■ TASK TO COMPLETE ■
Return exactly the lines of the records below, starting at the line that contains "moment = 0.6" and ending at the line that contains "out | 1.2 |", with both of those lines kept.

■ DATA ■
A sheet of MoSe2 (+2.4% uniaxial strain in its plane, at right angles to a shortest lattice vector, other dimensions held) was studied in rSCAN, where its electron affinity χ equals 4.27 eV.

Simulation summary

formula; symmetry; case; functional; remark; E_f [eV]
PdSeS; Pca2_1, #29; neutral Pd vacancy, 24-atom cell, from the pure elements; rev-vdW-DF2; -; 1.41
AlB2-type MnB2; P6/mmm; neutral Mn vacancy, 24-atom cell, B-rich; AM05; doubtful: it includes the strain energy of another functional's geometry; 0.84
ordered MgIn0.5Ga1.5O4; R-3m, #166; neutral O vacancy (next to 2 Ga, 1 In and 1 Mg), 28-atom cell, from the pure elements; DFT-r2SCAN; doubtful: it includes the strain energy of another functional's geometry; 5.26
Ag2O3; Fdd2, #43; neutral O vacancy (3-fold site), 30-atom cell, Ag-rich; DFT-PBEsol; -; 1.33
TiSSe; -; neutral Se vacancy in a sheet, 36-atom cell, from the pure elements; DFT-PBEsol; doubtful: it includes the strain energy of another functional's geometry; 1.43
CrHf2CN2; P3m1, #156; neutral Hf vacancy (next to 3 C and 3 N), 24-atom cell, from the pure elements; DFT-PBEsol; doubtful; 5.08
ordered Sn0.5Ge0.5; P3m1, #156; neutral Ge vacancy (site 2 of 3), 24-atom cell, Ge-rich; RPBE; doubtful: it includes the strain energy of another functional's geometry; -0.10
Si; P-1, #2; neutral vacancy (site 1 of 4), 32-atom cell, from the pure elements; PET-MAD-S 1.6 (machine-learned potential); -; 3.46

{"compound": "first transition state in the aqueous cleavage of the Si-O bond of Si(OH)2F-OSi(OH)3 (a cluster model of SiO2) by HF with HCl", "system": "3 further explicit waters, etchant at 1 mol/L, its parts already together, associative path; at this point: Si-F forms and H transfer", "method": "B3LYP-D4/C-PCM", "Si–O(leaving group) distance [angstrom]": 1.622, "absolute value of the imaginary frequency [cm⁻¹]": 209, "forming Si–F bond distance [angstrom]": 2.231, "forming bond–leaving group bond angle [degrees]": 84}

{"formula": "Sb2SeTe2", "case": "sheet, +1.5% biaxial strain in its plane", "xc": "PBEsol", "energy difference ΔE with respect to the unstrained lattice [meV per atom]": 3.275, "average in-plane stress (tensile positive) [N/m]": 1.175}
{"formula": "NbMnSi", "sg": "P6̄2m, hexagonal", "case": "biaxially strained by +3% in the (0001) plane, cell otherwise fixed", "xc": "PBEsol", "density of electronic states g(E) within roughly 0.2 eV on either side of the Fermi level [states/eV per atom]": 0.791, "spin polarisation near the Fermi level [%]": 48.57, "maximum site-projected spin moment [μ_B]": 0.763, "energy difference ΔE with respect to the unstrained lattice [meV per atom]": 35.34, "average in-plane stress (σxx + σyy)/2 (tensile > 0) [GPa]": 13.34}
{"formula": "SrEu₃O₄", "sg": "Pm3̄m, cubic", "xc": "PBEsol", "remark": "doubtful", "density of electronic states g(E) within roughly 0.2 eV on either side of the Fermi level [states/eV per atom]": 0.589, "spin polarisation near the Fermi level [%]": 84.10}
{"formula": "Li6CdCl8", "sg": "Fm-3m", "xc": "HSE06@PBE", "computed lowest direct band-gap energy E_dir [eV]": 5.512}
{"formula": "cubic CaTiO₃", "xc": "LDA", "CBM effective mass [m0]": 0.50}
{"formula": "CdSnS₃", "sg": "R3̄, rhombohedral", "xc": "LDA", "ΔEf [eV atom⁻¹]": -0.5}
{"formula": "W3MoCrN5", "sg": "P3m1", "case": "+1% uniaxial strain along [0001]", "xc": "PBEsol", "lattice parameter a [angstrom]": 2.816, "lattice constant c [angstrom]": 14.16, "density [g cm⁻³]": 13.14, "mean nearest-neighbour distance [angstrom]": 2.138, "minimum first-shell distance around W [angstrom]": 2.135, "longest W–X distance (X = first-shell neighbor) [angstrom]": 2.208}
{"formula": "Ca₂InNiO₅", "sg": "Ima2, orthorhombic", "xc": "PBE+U", "ΔEf [eV atom⁻¹]": -2.3}
{"formula": "CsCl-type TiAu", "xc": "AM05", "computed E_gap [eV]": 0.0}
{"formula": "rhombohedral InSe", "case": "ε = +1.6% along [112̄0], all other strain components zero", "xc": "HSE06+D3(BJ)-ATM", "computed lowest direct band-gap energy E_dir [eV]": 0.879, "observed": "unstrained InSe (rhombohedral, R3m): smallest direct gap = 1.35 eV"}
{"formula": "Si3Ge3N8", "sg": "Cc", "case": "+5.4% shear strain between [001] and [010]", "xc": "r2SCAN+rVV10", "CBM effective mass [m0]": 0.38}
{"formula": "fcc Ni", "xc": "LDA", "density of electronic states g(E) within roughly 0.2 eV on either side of the Fermi level [states/eV per atom]": 1.603, "⟨vF⟩ [10⁵ m/s]": 2.949, "spin polarisation near the Fermi level [%]": -79.20, "maximum site-projected spin moment [μ_B]": 0.638, "observed": "ordered moment = 0.6 μB (fcc, for Ni, 0 K, neutron diffraction)"}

Calculated properties

formula  method  result
tetragonal FeSn2 (110) with a cubic YPt2 (111) overlayer  r²SCAN+rVV10  work of separation 2.92 J/m²; shortest distance across 2.64 Å; contact potential -0.68 eV
ZrGe on Si (111)  r2SCAN  interface energy 0.87 J/m²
| Crystal | Space group | Case | Theory | Remark | Isotropic surface stress f (tensile positive) [N/m] |
|---|---|---|---|---|---|
| Rh1 Sn2 | Cmce | (311) facet, Sn termination above 2 Sn | r2SCAN | - | 1.3 |
| Hf2 In3 Mg1 | Cmmm | (001) facet, half a plane of MgIn<sub>2</sub> termination above Hf<sub>2</sub>In | r2SCAN | - | 1.9 |
| Co2C | Pnnm | (101) surface, ending in Co over C | r2SCAN | - | 1.0 |
| Ca1 Cu1 Si3 Sr1 | Fmmm | (010) facet, half a plane of SrCa termination above CuSi<sub>3</sub> | r2SCAN | - | -0.2 |
| Al1 Si1 Sr1 | P-6m2 | (0001) facet, half a plane of Sr termination above AlSi | r2SCAN | - | 0.7 |
| Ba1 Ni1 O5 Pr2 | Immm | (010) facet, 2 O termination above BaPr<sub>2</sub>NiO | r2SCAN+U | 4f levels left out | 1.2 |
| NiAs-type PtSb | P63/mmc | (10-10) surface, ending in Sb over 2 Pt | r2SCAN | - | 0.9 |
| tetragonal calcium chloride | - | (100) facet, Cl termination above Ca | r2SCAN+rVV10 | - | 0.4 |
| Eu2BiS4 | Pnma | (101) surface, ending in Bi over S and Eu | r2SCAN | - | 0.6 |
| Cu2 Hf1 In1 | Fm-3m | (110) facet, Cu2 Hf1 In1 termination above Cu2 Hf1 In1 | r2SCAN | - | 2.5 |
| O3 V1 Zn1 | P-1 | (01-2) facet, 2 O termination above ZnV, 2 O and VO<sub>2</sub> | r2SCAN | - | 0.2 |
| Ag1 Pt5 Si1 | P4/mmm | (101) facet, half a plane of Pt termination above Pt and Pt | r2SCAN | - | 1.3 |
| B2 C2 Er1 | P4/mbm | (001) facet, half a plane of Er termination above B<sub>2</sub>C<sub>2</sub> | r2SCAN | - | 1.4 |
| Ag1 Mg2 Sr1 | Cmcm | (010) facet, Sr termination above 2 Mg | r2SCAN | - | 0.3 |
| La2 S5 Sn1 | Pbam | (221) facet, LaS termination above S | r2SCAN | - | 0.6 |
| Hf9Mo4Si | P63/mmc | (10-11) surface, ending in half a plane of Mo over Hf | r2SCAN | - | 2.2 |
| hafnium tritelluride | P2<sub>1</sub>/m | (100) facet, Te termination above Te and Hf | r2SCAN+rVV10 | - | -0.1 |
| ScNiC2 | P4/nmm | (100) surface, ending in ScNiC2 over ScNiC2 | r2SCAN | - | 1.3 |
| RhBe | Pm-3m | (111) surface, ending in half a plane of Rh over Be | r2SCAN | - | 2.6 |
| Y2IrGe2 | C2/m | (010) surface, ending in Y2IrGe2 over Y2IrGe2 | r2SCAN | - | 0.9 |
| Au2 Ca2 Pb1 | P4/mbm | (201) facet, Au termination above Ca | r2SCAN | - | 0.5 |
| β-Mn-type Pd<sub>3</sub>Ag<sub>2</sub>S | - | (100) facet, PdAg termination above PdS | r2SCAN | - | 1.1 |
| Ba1 Se4 Si1 Sn1 | P2<sub>1</sub>/m | (10-1) facet, Sn termination above Se | r2SCAN+rVV10 | - | 0.1 |
| UTeS | Pnma | (001) surface, ending in Te over U | r2SCAN | - | -0.4 |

■ ANSWER AREA ■
{"formula": "fcc Ni", "xc": "LDA", "density of electronic states g(E) within roughly 0.2 eV on either side of the Fermi level [states/eV per atom]": 1.603, "⟨vF⟩ [10⁵ m/s]": 2.949, "spin polarisation near the Fermi level [%]": -79.20, "maximum site-projected spin moment [μ_B]": 0.638, "observed": "ordered moment = 0.6 μB (fcc, for Ni, 0 K, neutron diffraction)"}

Calculated properties

formula  method  result
tetragonal FeSn2 (110) with a cubic YPt2 (111) overlayer  r²SCAN+rVV10  work of separation 2.92 J/m²; shortest distance across 2.64 Å; contact potential -0.68 eV
ZrGe on Si (111)  r2SCAN  interface energy 0.87 J/m²
| Crystal | Space group | Case | Theory | Remark | Isotropic surface stress f (tensile positive) [N/m] |
|---|---|---|---|---|---|
| Rh1 Sn2 | Cmce | (311) facet, Sn termination above 2 Sn | r2SCAN | - | 1.3 |
| Hf2 In3 Mg1 | Cmmm | (001) facet, half a plane of MgIn<sub>2</sub> termination above Hf<sub>2</sub>In | r2SCAN | - | 1.9 |
| Co2C | Pnnm | (101) surface, ending in Co over C | r2SCAN | - | 1.0 |
| Ca1 Cu1 Si3 Sr1 | Fmmm | (010) facet, half a plane of SrCa termination above CuSi<sub>3</sub> | r2SCAN | - | -0.2 |
| Al1 Si1 Sr1 | P-6m2 | (0001) facet, half a plane of Sr termination above AlSi | r2SCAN | - | 0.7 |
| Ba1 Ni1 O5 Pr2 | Immm | (010) facet, 2 O termination above BaPr<sub>2</sub>NiO | r2SCAN+U | 4f levels left out | 1.2 |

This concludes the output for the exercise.